> **Required action**
Pull every line containing the word "selenide" out of the material below.

> **Source material**
Approximate values from a learned model for materials that may not exist (not simulated directly)

When a (012) slab of ScIn2O3ClF2 in Pbcm is calculated with ML-r²SCAN+rVV10, the E_vac − E_VBM is 7.51 eV.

trigonal V2Ca2MgO8 (#147)
functional: ML-r2SCAN meta-GGA
electronic permittivity: 3.47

Properties predicted by machine learning for possibly hypothetical materials:

Ca3MgTi8O18F4 [#12], oxygen on the fluorine site; ML-HSE (remark: further charges may be stable); acceptor level (0/1-) above Ev: 1.38 eV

According to ML-r2SCAN with HSE06 band edges, the point defect Sr_Ag in AgAuO2 (silver gold oxide) (P2_1/c) (remark: further charges may be stable) has a (1+/0) thermodynamic transition level above the valence band edge of 1.8 eV.
According to ML-HSE, S vacancy in MgZn2S3 (Imm2) (remark: further charges may be stable) has a (1+/0) thermodynamic transition level above the valence band edge of 1.9 eV.
At the ML-DD-RSH-CAM level, the point defect Mn_Li in Li2Ca2SbAs (Pmc2_1) (remark: further charges may be stable) shows a (1+/0) thermodynamic transition level above the valence band edge of 1.0 eV.
At the ML-HSE level, the point defect Sb_Sn in Ba-Sn compound Ba2Sn (Pnma) (remark: further charges may be stable) shows a (1+/0) thermodynamic transition level above the valence band edge of 0.3 eV.
According to ML-DD-RSH-CAM, the point defect V_Cu in Sr2CuO2I (R-3m) (remark: further charges may be stable) has a (1+/0) thermodynamic transition level above the valence band edge of 1.0 eV.
According to ML-r2SCAN with HSE06 band edges, In on Ag's site in AgInO2 (P63/mmc) (remark: further charges may be stable) has a (1+/0) thermodynamic transition level above the valence band edge of 1.2 eV.
According to ML-r2SCAN with HSE06 band edges, S on N's site in ZnGa14GeN16 (P-4m2) (remark: further charges may be stable) has a (1+/0) thermodynamic transition level above the valence band edge of 2.9 eV.
According to ML-HSE, the point defect Mg_Cu in LiCuO (lithium copper oxide) (I4/mmm) (remark: further charges may be stable) has a (1+/0) thermodynamic transition level above the valence band edge of 1.9 eV.
At the ML-r2SCAN+rVV10 with HSE06 band edges level, the point defect Sc_i in AgScSe2 (silver scandium selenide) (I-42d) (remark: further charges may be stable) shows a (1+/0) thermodynamic transition level above the valence band edge of 2.2 eV.
At the ML-r2SCAN with HSE06 band edges level, the point defect Mg_Ca in calcium magnesium oxide (C2/m) (remark: further charges may be stable) shows a (1+/0) thermodynamic transition level above the valence band edge of 0.6 eV.
According to ML-r2SCAN with HSE06 band edges, the point defect Zr_La in La2W2O9 (lanthanum tungsten oxide) (P-1) (remark: further charges may be stable) has a (1+/0) thermodynamic transition level above the valence band edge of 3.7 eV.
According to ML-r2SCAN with HSE06 band edges, the point defect Nd_i in Nd2ZnO4 (neodymium zinc oxide) (P4_2/ncm) (remark: further charges may be stable; 4f levels left out) has a (1+/0) thermodynamic transition level above the valence band edge of 3.4 eV.
At the ML-r2SCAN+rVV10 with HSE06 band edges level, the point defect Rb_i in RbCuMnTe2 (rubidium copper manganese telluride) (I-4m2) (remark: further charges may be stable) shows a (1+/0) thermodynamic transition level above the valence band edge of 1.9 eV.
According to ML-r2SCAN+rVV10 with HSE06 band edges, Br on S's site in Ba4AgGaS6 (P21/c) (remark: further charges may be stable) has a (1+/0) thermodynamic transition level above the valence band edge of 2.6 eV.
According to ML-HSE, the point defect Se_La in BaLa2Se4 (barium lanthanum selenide) (Fddd) (remark: further charges may be stable) has a (1+/0) thermodynamic transition level above the valence band edge of 0.9 eV.
According to ML-HSE, the point defect H_i in beta-tellurium trioxide (remark: further charges may be stable) has a (1+/0) thermodynamic transition level above the valence band edge of 2.9 eV.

> **Answer section**
At the ML-r2SCAN+rVV10 with HSE06 band edges level, the point defect Sc_i in AgScSe2 (silver scandium selenide) (I-42d) (remark: further charges may be stable) shows a (1+/0) thermodynamic transition level above the valence band edge of 2.2 eV.
According to ML-HSE, the point defect Se_La in BaLa2Se4 (barium lanthanum selenide) (Fddd) (remark: further charges may be stable) has a (1+/0) thermodynamic transition level above the valence band edge of 0.9 eV.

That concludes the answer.